TASK BRIEF:
Up to and including the line with "RhRuO4 (I41md), relaxed", output the records exactly as they appear.

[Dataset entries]

Relaxed crystal structures

LiRuO2 (Pnnm), relaxed in r2SCAN:
{"group": "Pnnm", "cell": {"a": 5.081, "b": 4.979, "c": 2.745}, "sites": [["Ru", "2a", 0, 0, 0], ["Li", "2d", 0, 0.5, 0.5], ["O", "4g", 0.2482, 0.33, 0]]}

RhRuO4 (I41md), relaxed in r2SCAN:
{"group": "I4_1md", "cell": {"a": 6.355, "c": 6.188}, "sites": [["Ru", "4a", 0, 0, 0], ["Rh", "4a", 0, 0, 0.4993], ["O", "8b", 0, 0.3049, 0.0027], ["O", "8b", 0, 0.308, 0.4967]]}

RuIrO4 (I41md), relaxed in r2SCAN:
{"group": "I4_1md", "cell": {"a": 6.344, "c": 6.286}, "sites": [["Ru", "4a", 0, 0, 0], ["Ir", "4a", 0, 0, 0.5014], ["O", "8b", 0, 0.3074, 0.0016], ["O", "8b", 0, 0.3074, 0.4999]]}

RuReO4 (C2/m), relaxed in r2SCAN:
{"group": "C2/m", "cell": {"a": 9.428, "b": 5.691, "c": 4.76, "beta": 90.93}, "sites": [["Re", "4g", 0, 0.2751, 0], ["Ru", "4i", 0.2401, 0, 0.5054], ["O", "8j", 0.1404, 0.259, 0.2901], ["O", "4i", 0.0928, 0, 0.8153], ["O", "4i", 0.3839, 0, 0.2114]]}

RuReO4 (I41md), relaxed in PBEsol:
{"group": "I4_1md", "cell": {"a": 6.765, "c": 5.522}, "sites": [["Ru", "4a", 0, 0, 0], ["Re", "4a", 0, 0, 0.4818], ["O", "8b", 0, 0.2967, 0.9851], ["O", "8b", 0, 0.2817, 0.4972]]}

RuReO4 (I41md), relaxed in r2SCAN:
{"group": "I4_1md", "cell": {"a": 6.787, "c": 5.58}, "sites": [["Ru", "4a", 0, 0, 0], ["Re", "4a", 0, 0, 0.4672], ["O", "8b", 0, 0.3056, 0.9785], ["O", "8b", 0, 0.2807, 0.4878]]}

RuReO4 (P21), relaxed in PBEsol:
{"group": "P2_1", "cell": {"a": 5.647, "b": 4.731, "c": 5.515, "beta": 121.12}, "sites": [["Ru", "2a", 0.2364, 0.99, 0.7641], ["Re", "2a", 0.764, -0.0001, 0.7343], ["O", "2a", 0.0964, 0.2136, 0.9771], ["O", "2a", 0.8791, 0.7843, 0.5199], ["O", "2a", 0.3911, 0.6818, 0.0618], ["O", "2a", 0.5986, 0.2968, 0.4419]]}

RuReO4 (Pc), relaxed in PBEsol:
{"group": "Pc", "cell": {"a": 5.654, "b": 4.723, "c": 5.539, "beta": 121.47}, "sites": [["Ru", "2a", 0.2364, 0.7454, 0.014], ["Re", "2a", 0.7635, 0.7553, 0.983], ["O", "2a", 0.0923, 0.9617, 0.2259], ["O", "2a", 0.8816, 0.5317, 0.7707], ["O", "2a", 0.4041, 0.4352, 0.3102], ["O", "2a", 0.6064, 0.0487, 0.6885]]}

RuReO4 (Pc), relaxed in r2SCAN:
{"group": "Pc", "cell": {"a": 5.662, "b": 4.749, "c": 5.579, "beta": 121.45}, "sites": [["Ru", "2a", 0.233, 0.7456, 0.015], ["Re", "2a", 0.7615, 0.756, 0.9837], ["O", "2a", 0.0861, 0.9615, 0.2243], ["O", "2a", 0.8801, 0.5294, 0.775], ["O", "2a", 0.4055, 0.4319, 0.314], ["O", "2a", 0.6048, 0.0454, 0.6893]]}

RESULT BELOW:
Relaxed crystal structures

LiRuO2 (Pnnm), relaxed in r2SCAN:
{"group": "Pnnm", "cell": {"a": 5.081, "b": 4.979, "c": 2.745}, "sites": [["Ru", "2a", 0, 0, 0], ["Li", "2d", 0, 0.5, 0.5], ["O", "4g", 0.2482, 0.33, 0]]}

RhRuO4 (I41md), relaxed in r2SCAN:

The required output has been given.